TASK DETAILS: Exactly the lines from the start of the data below through the line containing "Simulation summary" must be returned, and no others.

Records from a dataset
*** Block opens ***
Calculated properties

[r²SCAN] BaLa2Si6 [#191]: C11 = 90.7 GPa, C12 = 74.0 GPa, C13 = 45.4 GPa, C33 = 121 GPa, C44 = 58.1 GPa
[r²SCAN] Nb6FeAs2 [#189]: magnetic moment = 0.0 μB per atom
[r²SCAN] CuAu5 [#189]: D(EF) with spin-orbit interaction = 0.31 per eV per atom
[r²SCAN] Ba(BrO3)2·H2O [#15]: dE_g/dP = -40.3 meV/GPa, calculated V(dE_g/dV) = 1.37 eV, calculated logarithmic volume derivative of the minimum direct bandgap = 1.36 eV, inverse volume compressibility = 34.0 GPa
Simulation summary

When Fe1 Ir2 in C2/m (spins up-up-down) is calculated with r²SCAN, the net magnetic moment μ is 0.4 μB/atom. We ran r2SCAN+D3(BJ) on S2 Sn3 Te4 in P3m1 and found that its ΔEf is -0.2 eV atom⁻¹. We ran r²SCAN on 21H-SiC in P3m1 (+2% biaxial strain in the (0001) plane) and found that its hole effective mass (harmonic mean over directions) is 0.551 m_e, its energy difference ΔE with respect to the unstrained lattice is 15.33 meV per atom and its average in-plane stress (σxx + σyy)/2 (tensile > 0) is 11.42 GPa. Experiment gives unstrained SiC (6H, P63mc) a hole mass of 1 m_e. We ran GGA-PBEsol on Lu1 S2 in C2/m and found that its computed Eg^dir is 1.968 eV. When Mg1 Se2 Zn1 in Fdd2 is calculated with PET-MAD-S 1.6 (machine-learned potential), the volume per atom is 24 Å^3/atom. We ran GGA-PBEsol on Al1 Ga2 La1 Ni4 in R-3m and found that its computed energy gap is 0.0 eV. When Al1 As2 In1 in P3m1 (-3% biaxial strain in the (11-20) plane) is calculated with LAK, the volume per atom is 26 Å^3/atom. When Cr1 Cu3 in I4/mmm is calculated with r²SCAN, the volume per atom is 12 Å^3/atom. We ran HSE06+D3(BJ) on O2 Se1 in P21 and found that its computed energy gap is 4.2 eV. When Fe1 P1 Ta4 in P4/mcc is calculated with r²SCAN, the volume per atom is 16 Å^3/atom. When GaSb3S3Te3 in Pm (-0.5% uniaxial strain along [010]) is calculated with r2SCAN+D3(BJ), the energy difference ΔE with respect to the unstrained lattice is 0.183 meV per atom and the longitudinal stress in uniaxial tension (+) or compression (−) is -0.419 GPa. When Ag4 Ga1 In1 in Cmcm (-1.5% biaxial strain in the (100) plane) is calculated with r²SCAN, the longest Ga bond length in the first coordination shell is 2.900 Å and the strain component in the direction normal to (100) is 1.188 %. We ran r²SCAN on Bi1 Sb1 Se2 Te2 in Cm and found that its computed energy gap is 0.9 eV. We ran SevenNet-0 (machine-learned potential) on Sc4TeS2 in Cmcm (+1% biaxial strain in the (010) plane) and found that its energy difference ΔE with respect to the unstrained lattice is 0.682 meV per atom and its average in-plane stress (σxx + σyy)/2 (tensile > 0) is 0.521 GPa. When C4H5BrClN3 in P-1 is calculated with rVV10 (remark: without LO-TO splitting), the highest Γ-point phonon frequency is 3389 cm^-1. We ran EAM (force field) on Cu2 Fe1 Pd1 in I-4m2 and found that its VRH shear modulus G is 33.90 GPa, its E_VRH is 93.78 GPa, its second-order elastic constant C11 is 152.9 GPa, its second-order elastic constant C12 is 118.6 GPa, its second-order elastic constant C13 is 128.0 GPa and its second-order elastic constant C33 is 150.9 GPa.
*** Block closes ***
RESPONSE TO THIS TASK:
Calculated properties

[r²SCAN] BaLa2Si6 [#191]: C11 = 90.7 GPa, C12 = 74.0 GPa, C13 = 45.4 GPa, C33 = 121 GPa, C44 = 58.1 GPa
[r²SCAN] Nb6FeAs2 [#189]: magnetic moment = 0.0 μB per atom
[r²SCAN] CuAu5 [#189]: D(EF) with spin-orbit interaction = 0.31 per eV per atom
[r²SCAN] Ba(BrO3)2·H2O [#15]: dE_g/dP = -40.3 meV/GPa, calculated V(dE_g/dV) = 1.37 eV, calculated logarithmic volume derivative of the minimum direct bandgap = 1.36 eV, inverse volume compressibility = 34.0 GPa
Simulation summary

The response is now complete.